## Work instructions
From the first line to the last, print the listing exactly.

## Provided data
Calculated properties

[transition-state theory on rev-vdW-DF2//r²SCAN+rVV10] amorphous SiO2 with 4.1 OH per nm², reaction O-H* + AlMe3 → O-AlMe2* + CH4 (AlMe3 = trimethylaluminium), 1.45 nm² cell, gas at 10 Pa (remark: this method missed its lab check on sticking probabilities; one patch of a glass that a learned potential made; the slab has a lower form): lg(r_net / s⁻¹) per site, competing pathways excluded, T = 150 °C = 4.5, lg(r_net / s⁻¹) per site, competing pathways excluded, T = 250 °C = 4.4, lg(r_net / s⁻¹) per site, competing pathways excluded, T = 350 °C = 4.4, lg(r_net / s⁻¹) per site, competing pathways excluded, T = 450 °C = 4.2
[transition-state theory on rev-vdW-DF2//r²SCAN+rVV10] (0001) surface of β-Si3N4 with 6.0 OH and 6.0 NH groups per square nanometre, reaction Ru(tmm)(CO)3 → Ru(tmm)(CO)2* + CO (Ru(tmm)(CO)3 = tricarbonyl(trimethylenemethane)ruthenium) at a full inhibitor layer of bis(dimethylamino)dimethylsilane (bound by SiMe2(NMe2)2 + H* → SiC4H12N* + C2H7N; 2.0 per nm²), less one molecule per cell,, A = 1.50 nm², P = 10 Pa (remark: not checked against measurements; the reference layer relaxed to a lower form; the slab has a lower form; with estimated vibrations): lg(r_net / s⁻¹) per site, competing pathways excluded, T = 150 °C = -13.6, lg(r_net / s⁻¹) per site, competing pathways excluded, T = 250 °C = -11.0, lg(r_net / s⁻¹) per site, competing pathways excluded, T = 350 °C = -9.2
[transition-state theory on r²SCAN+rVV10] a-HfO2 with a surface OH coverage of 6.7 per nm², reaction O-H* + MoO2Cl2 → O-MoOCl2(OH)*, A = 1.19 nm², P = 10 Pa (remark: this method missed its lab check on sticking probabilities; a higher saddle may lie on the way; one patch of a glass that a learned potential made; the product can fall back, so it assumes a further step that takes 1 s; with estimated vibrations): lg(r_net / s⁻¹) per site, competing pathways excluded, T = 150 °C = -2.9, lg(r_net / s⁻¹) per site, competing pathways excluded, T = 250 °C = -2.2, lg(r_net / s⁻¹) per site, competing pathways excluded, T = 350 °C = -1.9, lg(r_net / s⁻¹) per site, competing pathways excluded, T = 450 °C = -3.0
[transition-state theory on optB88-vdW//r²SCAN+rVV10] bare Ru(0001) surface, reaction [C4H9S]* + Ta(NMe2)5 → NMe2* + [C4H9S]Ta(NMe2)4 (Ta(NMe2)5 = pentakis(dimethylamido)tantalum) at a full inhibitor layer of butanethiol (bound by BuSH → C4H9S* + ½ H2; 5.7 per nm²), less one molecule per cell,, A = 1.57 nm², P = 10 Pa (remark: not checked against measurements; a structure isn't fully relaxed; an inhibitor lifts off the surface, over an unknown barrier; from a constrained structure, not a true saddle; the final products' energy is unknown; with estimated vibrations): lg(r_net / s⁻¹) per site, competing pathways excluded, T = 150 °C = -67.0, lg(r_net / s⁻¹) per site, competing pathways excluded, T = 250 °C = -55.5, lg(r_net / s⁻¹) per site, competing pathways excluded, T = 350 °C = -47.7
[transition-state theory on r²SCAN+rVV10] bare Cu(111) surface, reaction tBuCOOH → C5H9O2* + H* (by C-H scission; tBuCOOH = pivalic acid), A = 0.88 nm², P = 10 Pa (remark: this method missed its lab check on sticking probabilities; assumes that the H is carried off; with estimated vibrations): lg(r_net / s⁻¹) per site, competing pathways excluded, T = 150 °C = -7.4, lg(r_net / s⁻¹) per site, competing pathways excluded, T = 250 °C = -6.0, lg(r_net / s⁻¹) per site, competing pathways excluded, T = 350 °C = -5.0, lg(r_net / s⁻¹) per site, competing pathways excluded, T = 450 °C = -4.2
[transition-state theory on rev-vdW-DF2//r²SCAN+rVV10] bare W(110) surface, reaction HfCl4 → HfCl3* + Cl* at a full inhibitor layer of 1,3-diisopropylimidazol-2-ylidene (bound by IiPr → C9H15N2* + ½ H2; 1.3 per nm²), A = 1.48 nm², P = 10 Pa (remark: not checked against measurements; the product can fall back, so it assumes a further step that takes 1 s; with estimated vibrations): lg(r_net / s⁻¹) per site, competing pathways excluded, T = 150 °C = 2.3, lg(r_net / s⁻¹) per site, competing pathways excluded, T = 250 °C = 1.9, lg(r_net / s⁻¹) per site, competing pathways excluded, T = 350 °C = 1.7
[transition-state theory on HSE06-D3(BJ)//r²SCAN+rVV10] a-Ta2O5 with a surface OH coverage of 4.7 per nm², reaction C5H13O3Si* + H2 → C5H14O3Si + H* at a full inhibitor layer of trimethoxy(propyl)silane (bound by Si(nPr)(OMe)3 + H* → SiC5H13O2* + CH4O; 1.6 per nm²), A = 1.27 nm², P = 10 Pa (remark: r2SCAN+rVV10 missed its lab check on layers' densities and losses; one patch of a glass that a learned potential made; the loss may only thin the layer; the slab has a lower form; with estimated vibrations): lg(r_net / s⁻¹) per site, competing pathways excluded, T = 150 °C = -26.5, lg(r_net / s⁻¹) per site, competing pathways excluded, T = 250 °C = -19.6, lg(r_net / s⁻¹) per site, competing pathways excluded, T = 350 °C = -14.9, lg(r_net / s⁻¹) per site, competing pathways excluded, T = 450 °C = -11.5
[transition-state theory on rev-vdW-DF2//r²SCAN+rVV10] a-Al2O3 with a surface OH coverage of 7.2 per nm², reaction Hf(MeCp)2Me2 → Hf(MeCp)2Me* + Me* (Hf(MeCp)2Me2 = dimethylbis(methylcyclopentadienyl)hafnium), A = 2.22 nm², P = 10 Pa (remark: this method missed its lab check on sticking probabilities; a lower path may exist; includes a surface proton's move; one patch of a glass that a learned potential made; the product can fall back, so it assumes a further step that takes 1 s; the slab has a lower form; with estimated vibrations): lg(r_net / s⁻¹) per site, competing pathways excluded, T = 150 °C = -13.7, lg(r_net / s⁻¹) per site, competing pathways excluded, T = 250 °C = -14.2, lg(r_net / s⁻¹) per site, competing pathways excluded, T = 350 °C = -14.5, lg(r_net / s⁻¹) per site, competing pathways excluded, T = 450 °C = -14.7
[transition-state theory on rev-vdW-DF2//r²SCAN+rVV10] clean TiN (100) facet, reaction [C2F3O2]* + MoCl5 → Cl* + [C2F3O2]MoCl4* at a full inhibitor layer of CF3COOH (bound by CF3COOH → C2O2F3* + ½ H2; 5.6 per nm²), A = 1.78 nm², P = 10 Pa (remark: not checked against measurements; from a constrained structure, not a true saddle; the final products' energy is unknown; with estimated vibrations): lg(r_net / s⁻¹) per site, competing pathways excluded, T = 250 °C = -42.2, lg(r_net / s⁻¹) per site, competing pathways excluded, T = 400 °C = -33.3, lg(r_net / s⁻¹) per site, competing pathways excluded, T = 550 °C = -27.6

## Result of this task
Calculated properties

[transition-state theory on rev-vdW-DF2//r²SCAN+rVV10] amorphous SiO2 with 4.1 OH per nm², reaction O-H* + AlMe3 → O-AlMe2* + CH4 (AlMe3 = trimethylaluminium), 1.45 nm² cell, gas at 10 Pa (remark: this method missed its lab check on sticking probabilities; one patch of a glass that a learned potential made; the slab has a lower form): lg(r_net / s⁻¹) per site, competing pathways excluded, T = 150 °C = 4.5, lg(r_net / s⁻¹) per site, competing pathways excluded, T = 250 °C = 4.4, lg(r_net / s⁻¹) per site, competing pathways excluded, T = 350 °C = 4.4, lg(r_net / s⁻¹) per site, competing pathways excluded, T = 450 °C = 4.2
[transition-state theory on rev-vdW-DF2//r²SCAN+rVV10] (0001) surface of β-Si3N4 with 6.0 OH and 6.0 NH groups per square nanometre, reaction Ru(tmm)(CO)3 → Ru(tmm)(CO)2* + CO (Ru(tmm)(CO)3 = tricarbonyl(trimethylenemethane)ruthenium) at a full inhibitor layer of bis(dimethylamino)dimethylsilane (bound by SiMe2(NMe2)2 + H* → SiC4H12N* + C2H7N; 2.0 per nm²), less one molecule per cell,, A = 1.50 nm², P = 10 Pa (remark: not checked against measurements; the reference layer relaxed to a lower form; the slab has a lower form; with estimated vibrations): lg(r_net / s⁻¹) per site, competing pathways excluded, T = 150 °C = -13.6, lg(r_net / s⁻¹) per site, competing pathways excluded, T = 250 °C = -11.0, lg(r_net / s⁻¹) per site, competing pathways excluded, T = 350 °C = -9.2
[transition-state theory on r²SCAN+rVV10] a-HfO2 with a surface OH coverage of 6.7 per nm², reaction O-H* + MoO2Cl2 → O-MoOCl2(OH)*, A = 1.19 nm², P = 10 Pa (remark: this method missed its lab check on sticking probabilities; a higher saddle may lie on the way; one patch of a glass that a learned potential made; the product can fall back, so it assumes a further step that takes 1 s; with estimated vibrations): lg(r_net / s⁻¹) per site, competing pathways excluded, T = 150 °C = -2.9, lg(r_net / s⁻¹) per site, competing pathways excluded, T = 250 °C = -2.2, lg(r_net / s⁻¹) per site, competing pathways excluded, T = 350 °C = -1.9, lg(r_net / s⁻¹) per site, competing pathways excluded, T = 450 °C = -3.0
[transition-state theory on optB88-vdW//r²SCAN+rVV10] bare Ru(0001) surface, reaction [C4H9S]* + Ta(NMe2)5 → NMe2* + [C4H9S]Ta(NMe2)4 (Ta(NMe2)5 = pentakis(dimethylamido)tantalum) at a full inhibitor layer of butanethiol (bound by BuSH → C4H9S* + ½ H2; 5.7 per nm²), less one molecule per cell,, A = 1.57 nm², P = 10 Pa (remark: not checked against measurements; a structure isn't fully relaxed; an inhibitor lifts off the surface, over an unknown barrier; from a constrained structure, not a true saddle; the final products' energy is unknown; with estimated vibrations): lg(r_net / s⁻¹) per site, competing pathways excluded, T = 150 °C = -67.0, lg(r_net / s⁻¹) per site, competing pathways excluded, T = 250 °C = -55.5, lg(r_net / s⁻¹) per site, competing pathways excluded, T = 350 °C = -47.7
[transition-state theory on r²SCAN+rVV10] bare Cu(111) surface, reaction tBuCOOH → C5H9O2* + H* (by C-H scission; tBuCOOH = pivalic acid), A = 0.88 nm², P = 10 Pa (remark: this method missed its lab check on sticking probabilities; assumes that the H is carried off; with estimated vibrations): lg(r_net / s⁻¹) per site, competing pathways excluded, T = 150 °C = -7.4, lg(r_net / s⁻¹) per site, competing pathways excluded, T = 250 °C = -6.0, lg(r_net / s⁻¹) per site, competing pathways excluded, T = 350 °C = -5.0, lg(r_net / s⁻¹) per site, competing pathways excluded, T = 450 °C = -4.2
[transition-state theory on rev-vdW-DF2//r²SCAN+rVV10] bare W(110) surface, reaction HfCl4 → HfCl3* + Cl* at a full inhibitor layer of 1,3-diisopropylimidazol-2-ylidene (bound by IiPr → C9H15N2* + ½ H2; 1.3 per nm²), A = 1.48 nm², P = 10 Pa (remark: not checked against measurements; the product can fall back, so it assumes a further step that takes 1 s; with estimated vibrations): lg(r_net / s⁻¹) per site, competing pathways excluded, T = 150 °C = 2.3, lg(r_net / s⁻¹) per site, competing pathways excluded, T = 250 °C = 1.9, lg(r_net / s⁻¹) per site, competing pathways excluded, T = 350 °C = 1.7
[transition-state theory on HSE06-D3(BJ)//r²SCAN+rVV10] a-Ta2O5 with a surface OH coverage of 4.7 per nm², reaction C5H13O3Si* + H2 → C5H14O3Si + H* at a full inhibitor layer of trimethoxy(propyl)silane (bound by Si(nPr)(OMe)3 + H* → SiC5H13O2* + CH4O; 1.6 per nm²), A = 1.27 nm², P = 10 Pa (remark: r2SCAN+rVV10 missed its lab check on layers' densities and losses; one patch of a glass that a learned potential made; the loss may only thin the layer; the slab has a lower form; with estimated vibrations): lg(r_net / s⁻¹) per site, competing pathways excluded, T = 150 °C = -26.5, lg(r_net / s⁻¹) per site, competing pathways excluded, T = 250 °C = -19.6, lg(r_net / s⁻¹) per site, competing pathways excluded, T = 350 °C = -14.9, lg(r_net / s⁻¹) per site, competing pathways excluded, T = 450 °C = -11.5
[transition-state theory on rev-vdW-DF2//r²SCAN+rVV10] a-Al2O3 with a surface OH coverage of 7.2 per nm², reaction Hf(MeCp)2Me2 → Hf(MeCp)2Me* + Me* (Hf(MeCp)2Me2 = dimethylbis(methylcyclopentadienyl)hafnium), A = 2.22 nm², P = 10 Pa (remark: this method missed its lab check on sticking probabilities; a lower path may exist; includes a surface proton's move; one patch of a glass that a learned potential made; the product can fall back, so it assumes a further step that takes 1 s; the slab has a lower form; with estimated vibrations): lg(r_net / s⁻¹) per site, competing pathways excluded, T = 150 °C = -13.7, lg(r_net / s⁻¹) per site, competing pathways excluded, T = 250 °C = -14.2, lg(r_net / s⁻¹) per site, competing pathways excluded, T = 350 °C = -14.5, lg(r_net / s⁻¹) per site, competing pathways excluded, T = 450 °C = -14.7
[transition-state theory on rev-vdW-DF2//r²SCAN+rVV10] clean TiN (100) facet, reaction [C2F3O2]* + MoCl5 → Cl* + [C2F3O2]MoCl4* at a full inhibitor layer of CF3COOH (bound by CF3COOH → C2O2F3* + ½ H2; 5.6 per nm²), A = 1.78 nm², P = 10 Pa (remark: not checked against measurements; from a constrained structure, not a true saddle; the final products' energy is unknown; with estimated vibrations): lg(r_net / s⁻¹) per site, competing pathways excluded, T = 250 °C = -42.2, lg(r_net / s⁻¹) per site, competing pathways excluded, T = 400 °C = -33.3, lg(r_net / s⁻¹) per site, competing pathways excluded, T = 550 °C = -27.6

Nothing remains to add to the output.